TASK INSTRUCTIONS ::
Every line from the top of the material through the line holding "substituting for silicon" should be copied exactly, and only those lines.

DATASET RECORDS ::
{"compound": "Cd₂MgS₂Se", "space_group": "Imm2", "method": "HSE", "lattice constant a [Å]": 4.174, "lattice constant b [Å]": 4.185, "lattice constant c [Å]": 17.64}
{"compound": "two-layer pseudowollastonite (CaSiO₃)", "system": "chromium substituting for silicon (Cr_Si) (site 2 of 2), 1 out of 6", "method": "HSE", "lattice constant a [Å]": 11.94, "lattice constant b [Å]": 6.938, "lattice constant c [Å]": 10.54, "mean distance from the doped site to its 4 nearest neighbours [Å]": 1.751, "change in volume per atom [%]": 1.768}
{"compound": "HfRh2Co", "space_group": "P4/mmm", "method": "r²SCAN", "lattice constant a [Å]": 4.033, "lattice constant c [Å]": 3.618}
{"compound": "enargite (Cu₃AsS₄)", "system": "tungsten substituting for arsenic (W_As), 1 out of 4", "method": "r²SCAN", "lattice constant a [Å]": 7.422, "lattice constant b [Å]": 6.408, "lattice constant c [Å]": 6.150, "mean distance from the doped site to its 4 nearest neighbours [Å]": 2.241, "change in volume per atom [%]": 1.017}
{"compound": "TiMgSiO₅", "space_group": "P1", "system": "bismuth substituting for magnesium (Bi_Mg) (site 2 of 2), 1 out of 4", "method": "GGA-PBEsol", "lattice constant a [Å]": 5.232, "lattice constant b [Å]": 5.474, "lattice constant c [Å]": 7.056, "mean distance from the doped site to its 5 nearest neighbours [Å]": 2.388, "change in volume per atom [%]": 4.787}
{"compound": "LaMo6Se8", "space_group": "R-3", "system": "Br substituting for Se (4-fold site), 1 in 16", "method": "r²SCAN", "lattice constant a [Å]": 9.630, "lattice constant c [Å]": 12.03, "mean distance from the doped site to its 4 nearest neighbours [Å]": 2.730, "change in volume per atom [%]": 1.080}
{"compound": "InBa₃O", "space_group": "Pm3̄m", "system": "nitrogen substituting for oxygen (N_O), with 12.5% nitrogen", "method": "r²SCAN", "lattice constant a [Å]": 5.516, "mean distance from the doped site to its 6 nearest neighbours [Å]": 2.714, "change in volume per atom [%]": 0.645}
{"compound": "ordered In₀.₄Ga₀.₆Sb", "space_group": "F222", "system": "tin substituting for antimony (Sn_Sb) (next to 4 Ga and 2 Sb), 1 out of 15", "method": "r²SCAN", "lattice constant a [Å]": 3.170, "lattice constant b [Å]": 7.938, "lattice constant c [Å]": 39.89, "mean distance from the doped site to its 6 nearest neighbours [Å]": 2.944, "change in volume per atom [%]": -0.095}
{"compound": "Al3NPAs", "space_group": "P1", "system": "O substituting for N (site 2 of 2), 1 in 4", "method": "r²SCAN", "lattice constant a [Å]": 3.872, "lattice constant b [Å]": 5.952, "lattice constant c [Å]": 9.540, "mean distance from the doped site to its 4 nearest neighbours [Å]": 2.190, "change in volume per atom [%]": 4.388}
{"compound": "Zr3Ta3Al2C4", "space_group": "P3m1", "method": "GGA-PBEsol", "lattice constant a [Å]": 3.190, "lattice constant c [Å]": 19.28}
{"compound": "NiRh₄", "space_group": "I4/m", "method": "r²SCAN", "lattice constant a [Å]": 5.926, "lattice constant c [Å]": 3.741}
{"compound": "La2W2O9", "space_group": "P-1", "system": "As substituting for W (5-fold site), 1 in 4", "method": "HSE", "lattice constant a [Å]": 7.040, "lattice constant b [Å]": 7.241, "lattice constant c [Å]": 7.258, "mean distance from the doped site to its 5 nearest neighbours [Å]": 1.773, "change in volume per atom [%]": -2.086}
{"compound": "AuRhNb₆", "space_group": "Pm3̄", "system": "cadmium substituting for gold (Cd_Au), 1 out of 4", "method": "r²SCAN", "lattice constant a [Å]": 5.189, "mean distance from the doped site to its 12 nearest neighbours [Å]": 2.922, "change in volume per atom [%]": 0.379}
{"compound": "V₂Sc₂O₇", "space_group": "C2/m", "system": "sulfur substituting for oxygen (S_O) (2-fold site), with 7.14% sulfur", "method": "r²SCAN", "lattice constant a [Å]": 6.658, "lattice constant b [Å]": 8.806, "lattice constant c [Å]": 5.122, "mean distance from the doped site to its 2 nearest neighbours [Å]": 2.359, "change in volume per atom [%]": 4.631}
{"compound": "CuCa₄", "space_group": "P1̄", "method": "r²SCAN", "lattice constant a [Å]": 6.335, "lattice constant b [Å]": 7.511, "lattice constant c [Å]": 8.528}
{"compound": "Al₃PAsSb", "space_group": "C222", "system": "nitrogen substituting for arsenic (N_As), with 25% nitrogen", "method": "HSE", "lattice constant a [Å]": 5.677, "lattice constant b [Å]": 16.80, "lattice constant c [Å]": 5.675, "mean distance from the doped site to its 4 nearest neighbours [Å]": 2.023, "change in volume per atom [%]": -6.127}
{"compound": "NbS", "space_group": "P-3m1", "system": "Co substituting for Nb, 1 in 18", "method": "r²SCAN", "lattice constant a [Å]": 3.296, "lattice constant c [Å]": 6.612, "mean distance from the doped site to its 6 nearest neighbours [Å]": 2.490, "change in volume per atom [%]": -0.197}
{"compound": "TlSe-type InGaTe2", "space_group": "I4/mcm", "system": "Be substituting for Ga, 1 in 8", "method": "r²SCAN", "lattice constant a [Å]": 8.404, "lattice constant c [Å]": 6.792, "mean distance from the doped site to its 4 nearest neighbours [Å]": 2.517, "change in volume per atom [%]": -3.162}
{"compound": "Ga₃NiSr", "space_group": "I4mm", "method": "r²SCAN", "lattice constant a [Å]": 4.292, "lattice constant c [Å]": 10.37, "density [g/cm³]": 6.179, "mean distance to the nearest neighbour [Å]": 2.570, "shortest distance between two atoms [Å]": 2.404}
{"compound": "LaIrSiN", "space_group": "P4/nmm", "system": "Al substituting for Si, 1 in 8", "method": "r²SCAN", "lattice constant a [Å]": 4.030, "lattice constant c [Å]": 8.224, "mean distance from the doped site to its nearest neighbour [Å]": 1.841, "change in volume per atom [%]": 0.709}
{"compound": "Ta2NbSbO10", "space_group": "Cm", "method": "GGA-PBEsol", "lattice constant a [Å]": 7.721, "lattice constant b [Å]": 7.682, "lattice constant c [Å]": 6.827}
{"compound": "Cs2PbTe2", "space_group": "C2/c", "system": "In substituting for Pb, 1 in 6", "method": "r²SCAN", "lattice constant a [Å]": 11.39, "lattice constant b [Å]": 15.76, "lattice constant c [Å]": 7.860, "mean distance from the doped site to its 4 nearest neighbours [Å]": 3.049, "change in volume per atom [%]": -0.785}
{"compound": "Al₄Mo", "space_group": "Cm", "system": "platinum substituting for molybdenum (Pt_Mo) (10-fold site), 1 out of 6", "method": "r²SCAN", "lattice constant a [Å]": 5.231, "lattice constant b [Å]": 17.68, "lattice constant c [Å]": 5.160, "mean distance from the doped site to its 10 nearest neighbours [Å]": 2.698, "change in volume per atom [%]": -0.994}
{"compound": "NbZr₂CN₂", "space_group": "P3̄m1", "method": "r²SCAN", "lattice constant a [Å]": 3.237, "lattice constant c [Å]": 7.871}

YOUR RESPONSE ::
{"compound": "Cd₂MgS₂Se", "space_group": "Imm2", "method": "HSE", "lattice constant a [Å]": 4.174, "lattice constant b [Å]": 4.185, "lattice constant c [Å]": 17.64}
{"compound": "two-layer pseudowollastonite (CaSiO₃)", "system": "chromium substituting for silicon (Cr_Si) (site 2 of 2), 1 out of 6", "method": "HSE", "lattice constant a [Å]": 11.94, "lattice constant b [Å]": 6.938, "lattice constant c [Å]": 10.54, "mean distance from the doped site to its 4 nearest neighbours [Å]": 1.751, "change in volume per atom [%]": 1.768}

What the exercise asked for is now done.